§ **Task**:
Once the line with "film of Li2O(111)" is found in the data, output it and each following line exactly, up to and including the line with "film of rhombohedral", and nothing before or after.

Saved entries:
····················

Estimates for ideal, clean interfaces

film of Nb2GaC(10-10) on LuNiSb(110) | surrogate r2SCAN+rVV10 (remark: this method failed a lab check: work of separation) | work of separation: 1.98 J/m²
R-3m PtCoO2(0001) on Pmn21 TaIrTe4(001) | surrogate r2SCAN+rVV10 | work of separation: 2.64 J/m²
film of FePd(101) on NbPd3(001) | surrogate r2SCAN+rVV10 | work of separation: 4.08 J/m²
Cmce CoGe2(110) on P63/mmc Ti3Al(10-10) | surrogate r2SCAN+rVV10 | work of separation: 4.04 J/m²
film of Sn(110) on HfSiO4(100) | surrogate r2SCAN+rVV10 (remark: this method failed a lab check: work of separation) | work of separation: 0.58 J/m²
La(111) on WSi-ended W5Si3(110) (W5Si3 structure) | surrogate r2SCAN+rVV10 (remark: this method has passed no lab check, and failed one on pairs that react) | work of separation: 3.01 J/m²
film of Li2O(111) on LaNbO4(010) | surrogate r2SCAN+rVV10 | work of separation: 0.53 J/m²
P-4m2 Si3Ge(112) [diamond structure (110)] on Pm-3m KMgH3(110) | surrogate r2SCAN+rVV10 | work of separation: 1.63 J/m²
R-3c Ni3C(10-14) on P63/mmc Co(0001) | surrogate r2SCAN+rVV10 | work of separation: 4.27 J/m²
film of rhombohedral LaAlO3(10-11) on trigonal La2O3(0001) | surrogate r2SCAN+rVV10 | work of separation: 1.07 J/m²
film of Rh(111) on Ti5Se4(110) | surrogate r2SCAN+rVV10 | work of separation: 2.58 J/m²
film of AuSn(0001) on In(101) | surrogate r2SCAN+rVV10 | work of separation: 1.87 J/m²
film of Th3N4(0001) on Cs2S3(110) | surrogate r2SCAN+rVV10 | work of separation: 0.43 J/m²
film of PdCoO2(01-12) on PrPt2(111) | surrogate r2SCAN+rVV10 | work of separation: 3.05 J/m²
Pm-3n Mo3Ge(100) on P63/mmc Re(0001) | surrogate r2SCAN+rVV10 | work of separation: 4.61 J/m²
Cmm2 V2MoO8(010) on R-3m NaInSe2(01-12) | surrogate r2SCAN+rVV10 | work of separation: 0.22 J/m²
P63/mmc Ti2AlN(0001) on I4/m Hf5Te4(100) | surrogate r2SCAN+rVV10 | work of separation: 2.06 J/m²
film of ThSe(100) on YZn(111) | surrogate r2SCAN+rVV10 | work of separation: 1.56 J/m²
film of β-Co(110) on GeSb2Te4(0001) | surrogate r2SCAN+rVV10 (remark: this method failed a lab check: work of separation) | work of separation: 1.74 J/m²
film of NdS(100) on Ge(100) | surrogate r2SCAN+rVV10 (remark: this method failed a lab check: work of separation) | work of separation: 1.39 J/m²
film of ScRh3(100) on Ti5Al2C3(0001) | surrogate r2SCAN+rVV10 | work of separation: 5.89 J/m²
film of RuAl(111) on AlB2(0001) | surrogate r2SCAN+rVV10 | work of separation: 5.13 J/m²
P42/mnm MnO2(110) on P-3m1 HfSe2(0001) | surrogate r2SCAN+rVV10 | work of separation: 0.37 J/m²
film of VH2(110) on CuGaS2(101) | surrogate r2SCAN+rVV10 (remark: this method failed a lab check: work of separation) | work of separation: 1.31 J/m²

····················

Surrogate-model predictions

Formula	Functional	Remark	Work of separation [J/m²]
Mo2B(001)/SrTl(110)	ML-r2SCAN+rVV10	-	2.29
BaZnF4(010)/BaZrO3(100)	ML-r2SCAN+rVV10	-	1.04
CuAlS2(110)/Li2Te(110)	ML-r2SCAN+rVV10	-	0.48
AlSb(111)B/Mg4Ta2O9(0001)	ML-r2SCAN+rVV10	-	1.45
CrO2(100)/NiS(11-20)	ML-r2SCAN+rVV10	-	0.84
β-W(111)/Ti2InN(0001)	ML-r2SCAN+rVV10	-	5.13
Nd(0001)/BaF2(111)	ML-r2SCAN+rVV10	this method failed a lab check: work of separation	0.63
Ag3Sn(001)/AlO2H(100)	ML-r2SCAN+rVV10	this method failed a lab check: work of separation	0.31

····················

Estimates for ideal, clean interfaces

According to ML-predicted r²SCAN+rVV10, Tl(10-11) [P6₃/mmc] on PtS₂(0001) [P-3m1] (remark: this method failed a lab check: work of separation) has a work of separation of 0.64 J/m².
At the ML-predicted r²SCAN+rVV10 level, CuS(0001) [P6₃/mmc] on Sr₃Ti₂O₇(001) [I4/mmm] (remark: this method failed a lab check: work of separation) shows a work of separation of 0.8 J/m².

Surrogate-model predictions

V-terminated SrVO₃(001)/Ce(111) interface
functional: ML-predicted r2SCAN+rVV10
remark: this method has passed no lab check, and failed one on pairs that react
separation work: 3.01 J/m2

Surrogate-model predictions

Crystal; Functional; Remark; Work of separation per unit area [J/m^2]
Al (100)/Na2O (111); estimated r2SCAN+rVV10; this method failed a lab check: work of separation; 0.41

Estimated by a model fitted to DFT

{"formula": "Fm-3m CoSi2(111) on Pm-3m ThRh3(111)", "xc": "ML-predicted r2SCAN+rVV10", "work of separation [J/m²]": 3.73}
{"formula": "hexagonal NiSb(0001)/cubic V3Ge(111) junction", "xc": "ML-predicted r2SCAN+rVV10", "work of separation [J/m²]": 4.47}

····················

§ **Solution to this task**:
film of Li2O(111) on LaNbO4(010) | surrogate r2SCAN+rVV10 | work of separation: 0.53 J/m²
P-4m2 Si3Ge(112) [diamond structure (110)] on Pm-3m KMgH3(110) | surrogate r2SCAN+rVV10 | work of separation: 1.63 J/m²
R-3c Ni3C(10-14) on P63/mmc Co(0001) | surrogate r2SCAN+rVV10 | work of separation: 4.27 J/m²
film of rhombohedral LaAlO3(10-11) on trigonal La2O3(0001) | surrogate r2SCAN+rVV10 | work of separation: 1.07 J/m²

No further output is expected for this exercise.